▶ **EXERCISE OBJECTIVE**
Go over the entries below line by line, copying each one that contains the word "above".

▶ **SOURCE MATERIAL**
Estimates from a network trained on simulations for possibly hypothetical materials (not simulated directly).

amorphous 65.1BaO-16.3Ta2O5-18.6SiO2 (mol%) by ML-DFT-r2SCAN (remark: a learned potential made the glass) -> static dielectric constant ε_0 13.5
a-Ti0.57Nb0.43O1.694N0.347 by ML-DFT-r2SCAN (remark: a learned potential made the glass) -> static dielectric constant ε_0 31.6
a-Ge16Se73Te11 by ML-DFT-r2SCAN (remark: a learned potential made the glass) -> static dielectric constant ε_0 10.1
a-Ge29Sb16Te35Se20 by ML-DFT-r2SCAN (remark: a learned potential made the glass) -> static dielectric constant ε_0 30.4
a-Ta35Si42H16B7 (density 2.181 g/cm³) by ML-DFT-r2SCAN (remark: a learned potential made the glass) -> static dielectric constant ε_0 17.1
amorphous S46Zn28Sn17Ti9 oxide by ML-DFT-r2SCAN (remark: a learned potential made the glass) -> static dielectric constant ε_0 9.2
amorphous 46Ta2O5-32K2O-13P2O5-9Na2O (mol%) by ML-DFT-r2SCAN (remark: a learned potential made the glass) -> static dielectric constant ε_0 11.0
amorphous La63Si22Ta15 oxide by ML-DFT-r2SCAN (remark: a learned potential made the glass) -> static dielectric constant ε_0 19.5
amorphous Mg84Cu16 oxynitride with 28% N by ML-DFT-r2SCAN (remark: a learned potential made the glass) -> static dielectric constant ε_0 11.5
amorphous 66.7SiO2-16.7Al2O3-16.7In2O3 (mol%) by ML-DFT-r2SCAN (remark: a learned potential made the glass) -> static dielectric constant ε_0 7.33
amorphous 55La2O3-45P2O5 (mol%) by ML-DFT-r2SCAN (remark: a learned potential made the glass) -> static dielectric constant ε_0 14.4
a-Si66Ti34 (density 2.540 g/cm³) by ML-DFT-r2SCAN (remark: a learned potential made the glass) -> static dielectric constant ε_0 19.6
amorphous Bi60Ba30Hf10 oxide by ML-DFT-r2SCAN (remark: a learned potential made the glass) -> static dielectric constant ε_0 17.8
amorphous 35.3Ta2O5-15Al2O3-25.6TeO2-24.1SiO2 (mol%) by ML-DFT-r2SCAN (remark: a learned potential made the glass) -> static dielectric constant ε_0 12.2
amorphous 20.3Ga2O3-19.6In2O3-32.2GeO2-28SiO2 (mol%) by ML-DFT-r2SCAN (remark: a learned potential made the glass) -> static dielectric constant ε_0 9.8
a-Hf0.67Si0.24Zr0.09O0.918N0.721 by ML-DFT-r2SCAN (remark: a learned potential made the glass) -> static dielectric constant ε_0 19.7
amorphous 79.4Al2O3-7.5Y2O3-13.1HfO2 (mol%) by ML-DFT-r2SCAN (remark: a learned potential made the glass) -> static dielectric constant ε_0 10.1
a-Si0.56Ba0.44O0.863N0.465 by ML-DFT-r2SCAN (remark: a learned potential made the glass) -> static dielectric constant ε_0 11.9
amorphous Ge44S21Nb35 by ML-DFT-r2SCAN (remark: a learned potential made the glass) -> static dielectric constant ε_0 20.2
amorphous Zr56Nb22Hf22 oxide by ML-DFT-r2SCAN (remark: a learned potential made the glass) -> static dielectric constant ε_0 22.8
amorphous 30.3B2O3-48.5TiO2-21.2Al2O3 (mol%) by ML-DFT-r2SCAN (remark: a learned potential made the glass) -> static dielectric constant ε_0 9.8
amorphous Si46Nb32Ca22 oxynitride with 12% N by ML-DFT-r2SCAN (remark: a learned potential made the glass) -> static dielectric constant ε_0 11.2
amorphous 52.3ZnO-16.3In2O3-31.4SnO2 (mol%) by ML-DFT-r2SCAN (remark: a learned potential made the glass) -> static dielectric constant ε_0 15.0
amorphous 54SnO2-35GeO2-11SiO2 (mol%) by ML-DFT-r2SCAN (remark: a learned potential made the glass) -> static dielectric constant ε_0 10.8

# Surrogate-model predictions

crystal & symmetry & case & theory & remark & result \\
\hline
P-43m Cu3NbSe4(100) on F-43m InP(100), fit 2 & - & - & ML-r2SCAN+rVV10 with HSE06 band edges & - & band offset VBM(film) − VBM(substrate) -0.87 eV \\
C2/m Sb2AsS2(20-1) on C2221 Y3TaO7(010) & - & - & ML-r2SCAN+rVV10 with HSE06 band edges & - & band offset VBM(film) − VBM(substrate) 2.77 eV \\
Ba3MgUS6 & R-3c, No. 167 & N_S & ML-r2SCAN with HSE06 band edges & further charges may be stable & (0/−1) CTL above the VBM 1.09 eV \\
AuGaSiO5 & Aem2, No. 39 & - & ML-r2SCANh & - & optical permittivity ε_opt 3.19 \\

# Properties predicted by machine learning for known or invented materials (not calculations)

ML-r²SCAN predicts that Ba6SrGe6O19 (C2) (remark: without LO-TO splitting) has a top zone-centre optical mode of 834 cm⁻¹.

ML-r²SCAN gives YGeSi4 (Pnnm) an incompressibility of 87 GPa.

ML-r²SCAN predicts that La<sub>2</sub>MgNi<sub>2</sub> (No. 71) has an electrical resistivity at 300 K of 66 μΩ cm.

ML-HSE06 with spin–orbit coupling predicts that the ZnCdSe (Zn fraction 0.1875)/In<sub>0.4375</sub>Al<sub>0.5625</sub>As<sub>0.6875</sub>Sb<sub>0.3125</sub> heterojunction on a (001) InP substrate (remark: this method failed a lab check) has a hole barrier from the first layer into the second layer of -0.97 eV.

| Compound | Symmetry | Case | Method | Result |
|---|---|---|---|---|
| NbMo$_3$PRh$_{19}$W$_3$ | #139 | - | ML-r2SCAN | G 150 GPa |
| MgIn3SnP5 | P1 | - | ML-r²SCAN+rVV10 | G 31.5 GPa |
| Ba$_2$NH(0001) | #166 | from the bulk band edges | ML-r2SCAN | IP 3.51 eV |
| BaLaZnVO6 | P1 | - | ML-HSE06 | predicted electronic band gap 3.71 eV |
Estimates from a network trained on simulations for known or invented materials

ML-r2SCAN with HSE06 band edges predicts that the Ta2Co/Ga2AsP(001) interface (remark: this method failed a lab check) has an Ec − EF at the interface of 1.06 eV.
ML-r2SCAN with HSE06 band edges gives the ScCu/GaAs(110) interface (remark: this method failed a lab check) an Ec − EF at the interface of 0.38 eV.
ML-r²SCAN predicts that SiP4H8 (Pm) (remark: without LO-TO splitting) has a highest phonon wavenumber at q = 0 (without LO–TO splitting) of 2411 cm⁻¹.

ML-r²SCAN gives Cs8Sb4Sn (Pmc2_1, no. 26) (remark: without LO-TO splitting) a highest phonon wavenumber at q = 0 (without LO–TO splitting) of 162 cm⁻¹.

ML-r²SCAN predicts that AlIn3Si2Te2 (P1, no. 1) (remark: without LO-TO splitting) has a highest phonon wavenumber at q = 0 (without LO–TO splitting) of 424 cm⁻¹.

ML-r²SCAN predicts that AsF5K2O (I4mm, no. 107) (remark: without LO-TO splitting) has a highest phonon wavenumber at q = 0 (without LO–TO splitting) of 839 cm⁻¹.

ML-r²SCAN gives AmCrEuO6Sn (F-43m, no. 216) (remark: without LO-TO splitting) a highest phonon wavenumber at q = 0 (without LO–TO splitting) of 681 cm⁻¹.

ML-r²SCAN gives C8H3Br2NO2 (P-1, no. 2) (remark: without LO-TO splitting) a highest phonon wavenumber at q = 0 (without LO–TO splitting) of 3017 cm⁻¹.

ML-r²SCAN gives AsRhTh (F-43m, no. 216) (remark: without LO-TO splitting) a highest phonon wavenumber at q = 0 (without LO–TO splitting) of 167 cm⁻¹.

ML-r2SCAN+rVV10 gives AgBa3S6U (R-3c, no. 167) (remark: without LO-TO splitting) a highest phonon wavenumber at q = 0 (without LO–TO splitting) of 341 cm⁻¹.

ML-r²SCAN gives Rb3Mg5GaAu13 (Cmmm) (remark: without LO-TO splitting) a highest phonon wavenumber at q = 0 (without LO–TO splitting) of 255 cm⁻¹.

ML-r²SCAN predicts that Co5GaRh8Y6 (P4/mmm, no. 123) (remark: without LO-TO splitting) has a highest phonon wavenumber at q = 0 (without LO–TO splitting) of 254 cm⁻¹.

ML-r2SCAN+rVV10 predicts that K6InS4Cl (P63mc) (remark: without LO-TO splitting) has a highest phonon wavenumber at q = 0 (without LO–TO splitting) of 308 cm⁻¹.

ML-r2SCAN+U predicts that BaMn2N2O8 (R-3, no. 148) (remark: without LO-TO splitting) has a highest phonon wavenumber at q = 0 (without LO–TO splitting) of 1347 cm⁻¹.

Q: What does ML-DFT (r2SCAN) give for HfZrVN<sub>3</sub> (hafnium zirconium vanadium nitride) in P3m1, trigonal?
A: The modulus of rigidity (G) is 159 GPa.

Q: What does ML-DFT (r2SCAN) give for Co<sub>4</sub>Ga<sub>6</sub>CdV<sub>9</sub>Nb<sub>3</sub> in Cmm2, orthorhombic?
A: The modulus of rigidity (G) is 76 GPa.

Q: What does ML-DFT (r2SCAN) give for BaAl3InFe5Au2 in Pmn21?
A: The modulus of rigidity (G) is 37.4 GPa.

Q: What does ML-DFT (r2SCAN) give for intermetallic Mg<sub>15</sub>Cr in P-6m2, hexagonal?
A: The modulus of rigidity (G) is 23.3 GPa.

Machine-learning estimates for possibly hypothetical materials.

Calculations on the neutral nitrogen vacancy (V<sub>N</sub>) in orthorhombic Sr<sub>2</sub>BN<sub>2</sub>H (space group Pnma, no. 62) (N-rich) with ML-DFT-r2SCAN yield a formation energy of 4.01 eV.
Calculations on cubic Nb<sub>2</sub>CoSe<sub>6</sub> (space group I-43m, no. 217) with ML-r2SCAN+rVV10 yield a plasma frequency of 1.31 eV.
With ML-DFT-HSE06, we obtain for O on Br's site in MoOBr4 (space group I4) (remark: further charges may be stable) a transition level above valence band (+1/0) of 0.58 eV.
Calculations on triclinic C<sub>12</sub>H<sub>12</sub>CdN<sub>4</sub>O<sub>5</sub>S (space group P-1, no. 2) (temperature: 300) with ML-DFT-r2SCAN yield a mean lattice thermal conductivity with one isotope of each element at 300 K by the Boltzmann equation in r2SCAN of 1.29 W/(m K).
With ML-r2SCAN+rVV10 with HSE06 band edges, we obtain for the radium vacancy (V<sub>Ra</sub>) in trigonal RaSr<sub>2</sub>P<sub>2</sub> (space group P-3m1, no. 164) (in the growth that favours it most) (remark: further charges may be stable) a formation energy with Fermi level in mid gap of 2.37 eV.
With ML-r2SCAN+rVV10 with HSE06 band edges, we obtain for a PdCu<sub>3</sub>(111) contact to Na<sub>3</sub>PaF<sub>8</sub>(001) (remark: this method failed a lab check) an electron barrier of 2.38 eV.
Calculations on amorphous Bi69Ti31 oxynitride with 25% N with ML-r2SCAN+rVV10 (remark: a learned potential made the glass) yield a Young's modulus of 68 GPa.
Calculations on the InGaAs (37.5% In)/In<sub>0.8125</sub>Ga<sub>0.1875</sub>As<sub>0.1875</sub>P<sub>0.8125</sub> interface, coherently strained to (001)-oriented In<sub>0.875</sub>Al<sub>0.125</sub>As with ML-HSE06 + spin-orbit coupling (remark: this method failed a lab check) yield a hole barrier from the first layer into the second of 0.33 eV.
With ML-DFT-r2SCAN, we obtain for crystalline Ti3NbN4 on amorphous Al2O3 with 4.5 O/nm² between them (remark: a learned potential made the glass) a unrelaxed work of separation of 3.82 J/m².
With ML-r2SCAN+rVV10 with HSE06 band edges, we obtain for Ba(110)/In<sub>2</sub>O<sub>3</sub>(0001) (corundum structure) an electron barrier of -0.74 eV.
Calculations on a tellurium antisite on the calcium site (Te<sub>Ca</sub>) in tetragonal Ca<sub>3</sub>MgTe<sub>4</sub> (space group P4/mmm, no. 123) with ML-r2SCAN+rVV10 with HSE06 band edges (remark: further charges may be stable) yield a transition level above valence band (0/-1) of 1.34 eV.
Calculations on Bi3RhO6 (space group P21/m) with ML-DFT-r2SCAN yield an estimated band gap of 0.94 eV.
Calculations on TiFe4Cu (space group F-43m) with ML-DFT-r2SCAN yield a plasma frequency of 3.70 eV.
Calculations on the (102) surface of Be2CdZnSe4 (space group I-42m) (from the bulk band edges) with ML-r2SCAN+rVV10 yield an ionization energy of 5.97 eV.
Calculations on CuZn(110)/SiO<sub>2</sub>(0001) (quartz structure) with ML-r2SCAN+rVV10 (remark: this method failed a lab check) yield a work of separation of 0.27 J/m².
With ML-DFT-r2SCAN, we obtain for amorphous Si42Ta31Y18Ti9 oxide (remark: a learned potential made the glass) an estimated gap with tail states of 3.53 eV.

▶ **SOLVED PROBLEM**
Ba3MgUS6 & R-3c, No. 167 & N_S & ML-r2SCAN with HSE06 band edges & further charges may be stable & (0/−1) CTL above the VBM 1.09 eV \\
With ML-DFT-HSE06, we obtain for O on Br's site in MoOBr4 (space group I4) (remark: further charges may be stable) a transition level above valence band (+1/0) of 0.58 eV.
Calculations on a tellurium antisite on the calcium site (Te<sub>Ca</sub>) in tetragonal Ca<sub>3</sub>MgTe<sub>4</sub> (space group P4/mmm, no. 123) with ML-r2SCAN+rVV10 with HSE06 band edges (remark: further charges may be stable) yield a transition level above valence band (0/-1) of 1.34 eV.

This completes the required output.